- _Instructions for the task_:
Your answer should be a single number: the count of lines in the listing that contain "TDOS".

- _Listed records_:
------------------------

DFT results

[r²SCAN] quaternary Heusler VFeCoSi: cell volume per atom = 11.1 A^3/atom
[HSE] Ba₂SrMoO₆ in C2/m, monoclinic: calculated electronic band gap = 3.53 eV
[r²SCAN] RhPdCd₂H in P4/mmm, tetragonal: mass density = 10.28 g/cc, atomisation energy per atom = 3.02 eV per atom, total density of states (TDOS) at EF = 0.26 per eV per atom
[r²SCAN] GdTiNbN4 in Cmc21: mass density = 7.26 g/cc, energy above the convex hull of competing phases = -49 meV atom⁻¹, atomisation energy per atom = 6.42 eV per atom, total density of states (TDOS) at EF = 0.03 per eV per atom
[r²SCAN] LaIrC in P4₂/mmc, tetragonal: calculated electronic band gap = 0.00 eV
[r²SCAN+rVV10] LiMnF5 in Pmmn: heat of formation = -2.81 eV per atom
[r²SCAN+rVV10] MoNBr₂ in Ama2, orthorhombic (remark: the magnetic order is undecided): magnetic moment per atom = 0.25 μ_B/atom
[r²SCAN] Sr2Cu2SnSe4 in R-3m: cell volume per atom = 24.7 A^3/atom
[r²SCAN+rVV10] V(OH)2 in C2/m: mass density = 3.51 g/cc, energy above the convex hull of competing phases = 140 meV atom⁻¹, atomisation energy per atom = 4.61 eV per atom
[r²SCAN] SrSm₂BeO₅ in P222₁, orthorhombic: ε∞ (r2SCAN) = 4.20
[r²SCAN] Hf₃Nb₂Ga₃Si in P6₃/mcm, hexagonal: heat of formation = -0.58 eV per atom
[r²SCAN] PbSnS₂ in Pmc2₁, orthorhombic: heat of formation = -0.58 eV per atom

{"formula": "MgZn4SeTe4", "sg": "Imm2", "xc": "DFT-r2SCAN", "remark": "without LO-TO splitting", "ω_max(Γ) [1/cm]": 304}
{"formula": "W2TiSi2C5", "sg": "R3m", "case": "uniaxially strained by +1% along [0001]", "xc": "DFT-PBEsol", "remark": "without LO-TO splitting", "ω_max(Γ) [1/cm]": 769}
{"formula": "Ti2NiAu", "sg": "P4mm", "case": "+2.4% biaxial strain in the (100) plane, other dimensions held", "xc": "DFT-PBEsol", "remark": "without LO-TO splitting", "ω_max(Γ) [1/cm]": 278}
{"formula": "CdPb2Zn2Se5", "sg": "R3m", "xc": "DFT-r2SCAN", "remark": "without LO-TO splitting", "ω_max(Γ) [1/cm]": 205}
{"formula": "Y2AuCuGe2", "sg": "P3m1", "xc": "DFT-PBEsol", "remark": "without LO-TO splitting", "ω_max(Γ) [1/cm]": 218}
{"formula": "Ca4Zn3HgAs4", "sg": "P1", "xc": "MACE-MPA-0 (machine-learned potential)", "remark": "without LO-TO splitting", "ω_max(Γ) [1/cm]": 189}
{"formula": "AgGaSe2O8", "sg": "C2/m", "xc": "DFT-PBEsol", "remark": "without LO-TO splitting", "ω_max(Γ) [1/cm]": 915}
{"formula": "RbAgCaH4", "sg": "I4mm", "xc": "BLYP", "remark": "without LO-TO splitting", "ω_max(Γ) [1/cm]": 1488}
{"formula": "LiHS", "sg": "Ama2", "case": "in the LiHSe lattice", "xc": "PET-OMAD-S (machine-learned potential)", "remark": "doubtful: it relaxed to a cell whose proportions differ from the given one's by over 8%; without LO-TO splitting", "ω_max(Γ) [1/cm]": 2528}
{"formula": "LiLuNiSn", "sg": "F-43m", "case": "under biaxial strain of +2% in the (001) plane", "xc": "DFT-PBEsol", "remark": "without LO-TO splitting", "ω_max(Γ) [1/cm]": 376}
{"formula": "Ba2CrSbO6", "sg": "Fm-3m", "case": "under biaxial strain of -0.75% in the (111) plane", "xc": "DFT-PBEsol", "remark": "without LO-TO splitting", "ω_max(Γ) [1/cm]": 702}
{"formula": "ordered Ga0.4Al0.6P", "sg": "Cm", "xc": "DFT-PBEsol", "remark": "without LO-TO splitting", "ω_max(Γ) [1/cm]": 441}
{"formula": "t-HfO2", "case": "under biaxial strain of +1.5% in the (110) plane", "xc": "DFT-r2SCAN", "remark": "without LO-TO splitting", "ω_max(Γ) [1/cm]": 677, "observed": "unstrained HfO2 (monoclinic, P21/c): highest zone-centre phonon = 774 cm⁻¹ (highest Raman-active mode, Raman spectroscopy)"}
{"formula": "MgCa3O4", "sg": "P-43m", "case": "in the MgCd3O4 lattice", "xc": "DFT-HSE06", "remark": "without LO-TO splitting", "ω_max(Γ) [1/cm]": 522}
{"formula": "LuCuGa", "sg": "P6_3/mmc", "xc": "DFT-HSE06", "remark": "without LO-TO splitting", "ω_max(Γ) [1/cm]": 213}
{"formula": "Zr2TiRh", "sg": "P4/mmm", "xc": "DFT-PBEsol", "remark": "without LO-TO splitting", "ω_max(Γ) [1/cm]": 237}
{"formula": "Ni7Al", "sg": "I4/mmm", "xc": "PET-OMat-S (machine-learned potential)", "remark": "without LO-TO splitting", "ω_max(Γ) [1/cm]": 331}
{"formula": "K2H2Se", "sg": "C2/c", "case": "on the lattice of K2H2Te", "xc": "MACE-MPA-0 (machine-learned potential)", "remark": "without LO-TO splitting", "ω_max(Γ) [1/cm]": 4151}
{"formula": "Cu2SbNS8", "sg": "C2", "xc": "rVV10", "remark": "without LO-TO splitting", "ω_max(Γ) [1/cm]": 610}
{"formula": "BeZnSi2As4", "sg": "I-4", "xc": "PET-MAD-S 1.6 (machine-learned potential)", "remark": "without LO-TO splitting", "ω_max(Γ) [1/cm]": 516}
{"formula": "CaFe2Si2", "sg": "I4/mmm", "case": "+2% [100] uniaxial strain, lateral dimensions fixed", "xc": "DFT-r2SCAN", "remark": "without LO-TO splitting", "ω_max(Γ) [1/cm]": 358}
{"formula": "Ba2Ag2S2Se", "sg": "C2/m", "case": "(001) plane strained biaxially by +3%, remaining dimensions unchanged", "xc": "DFT-PBEsol", "remark": "without LO-TO splitting", "ω_max(Γ) [1/cm]": 218}
{"formula": "NaBrF2", "sg": "P63/mmc", "case": "at 4 GPa", "xc": "PET-OMAD-S (machine-learned potential)", "remark": "without LO-TO splitting", "ω_max(Γ) [1/cm]": 543}
{"formula": "WMo2O8", "sg": "P-3m1", "case": "under biaxial strain of +3% in the (0001) plane", "xc": "rVV10", "remark": "without LO-TO splitting", "ω_max(Γ) [1/cm]": 905}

DFT results

Ge, Al_Ge–V_Ge, at the measured lattice, charge -3, atom: Ge with 3 Ge at 2.46 to 2.53 Å and 1 Al at 2.72 Å, 2.2 Å from the defect; HSE06 ΔSCF on r2SCAN geometries (remark: such values missed their lab check; one k-point can split like atoms by about 0.3 eV); core-level Ge 2p binding-energy shift (relative to the perfect crystal) -1.01 eV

------------------------

- _Result_:
2